Look through the entries below, please, and copy every line with the word "ratio".

Saved entries:
▬▬▬▬▬▬▬▬▬▬

- amorphous In61Sn27Ge12 oxide: ML-r²SCAN (remark: a learned potential made the glass) static k value 15.0
- melt-quenched amorphous SiN:H (43 at.% Si, 18 at.% N and 39 at.% H, mass density 2.274 g cm⁻³): ML-r²SCAN (remark: a learned potential made the glass) static k value 9.5
- melt-quenched amorphous Sn–Lu–Ge–O (17.7 at.% Sn, 8.7 at.% Lu, 8.3 at.% Ge and 65.2 at.% O): ML-r²SCAN (remark: a learned potential made the glass) static k value 13.4
- melt-quenched amorphous SbTeSe (atomic ratio Sb:Te:Se = 23:18:59): ML-r²SCAN (remark: a learned potential made the glass) static k value 26.6
- melt-quenched amorphous Zr–Hf–Al–O (16.7 at.% Zr, 12.6 at.% Hf, 4.8 at.% Al and 65.9 at.% O): ML-r²SCAN (remark: a learned potential made the glass) static k value 20.1
- amorphous Ti35S32Nb17Pb16 oxide: ML-r²SCAN (remark: a learned potential made the glass) static k value 17.9
- amorphous Zr62Y21Si17 oxide: ML-r²SCAN (remark: a learned potential made the glass) static k value 18.7
- amorphous Si55Hf45 oxynitride with 38% N: ML-r²SCAN (remark: a learned potential made the glass) static k value 12.1
- melt-quenched amorphous Mg–Ba–Si–O (30.1 at.% Mg, 8.8 at.% Ba, 7.4 at.% Si and 53.7 at.% O): ML-r²SCAN (remark: a learned potential made the glass) static k value 10.8
- melt-quenched amorphous ZnGeTe (atomic ratio Zn:Ge:Te = 11:32:57): ML-r²SCAN (remark: a learned potential made the glass) static k value 24.7
- melt-quenched amorphous Si–Hf–O–N (20.8 at.% Si, 17.7 at.% Hf, 30.8 at.% O and 30.8 at.% N): ML-r²SCAN (remark: a learned potential made the glass) static k value 13.3
- melt-quenched amorphous Ga–In–O (38.4 at.% Ga, 1.6 at.% In and 60 at.% O): ML-r²SCAN (remark: a learned potential made the glass) static k value 11.4
- melt-quenched amorphous TiAsSeS (atomic ratio Ti:As:Se:S = 44:17:11:28): ML-r²SCAN (remark: a learned potential made the glass) static k value 20.8
- amorphous La88Si8Hf4 oxide: ML-r²SCAN (remark: a learned potential made the glass) static k value 25.1
- melt-quenched amorphous Hf–Si–Y–O (28.6 at.% Hf, 3 at.% Si, 2 at.% Y and 66.3 at.% O): ML-r²SCAN (remark: a learned potential made the glass) static k value 17.5
- melt-quenched amorphous Ti–Hf–Nb–O (14.4 at.% Ti, 9.9 at.% Hf, 7.7 at.% Nb and 67.9 at.% O): ML-r²SCAN (remark: a learned potential made the glass) static k value 24.3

▬▬▬▬▬▬▬▬▬▬

OUTPUT OF THE EXERCISE:
- melt-quenched amorphous SbTeSe (atomic ratio Sb:Te:Se = 23:18:59): ML-r²SCAN (remark: a learned potential made the glass) static k value 26.6
- melt-quenched amorphous ZnGeTe (atomic ratio Zn:Ge:Te = 11:32:57): ML-r²SCAN (remark: a learned potential made the glass) static k value 24.7
- melt-quenched amorphous TiAsSeS (atomic ratio Ti:As:Se:S = 44:17:11:28): ML-r²SCAN (remark: a learned potential made the glass) static k value 20.8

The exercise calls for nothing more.